**YOUR OBJECTIVE**. The listing needs restating word for word.

**SUPPLIED DATA**.
Simulation summary

Ba₂Au₅SbAs₂ (space group #115) by HSE (remark: doubtful: it includes the strain energy of another functional's geometry) => energy of mixing from Ba2Au5As3 and Ba2Au5Sb3 in the P-4m2 structure 24.65 meV/atom
SbTe (space group #164), Mo on the Sb site (Mo_Sb) (site 1 of 3), on 1 of 18 sublattice sites by rVV10 (remark: doubtful) => substitution energy 1.2 eV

**EXERCISE SOLUTION**.
Simulation summary

Ba₂Au₅SbAs₂ (space group #115) by HSE (remark: doubtful: it includes the strain energy of another functional's geometry) => energy of mixing from Ba2Au5As3 and Ba2Au5Sb3 in the P-4m2 structure 24.65 meV/atom
SbTe (space group #164), Mo on the Sb site (Mo_Sb) (site 1 of 3), on 1 of 18 sublattice sites by rVV10 (remark: doubtful) => substitution energy 1.2 eV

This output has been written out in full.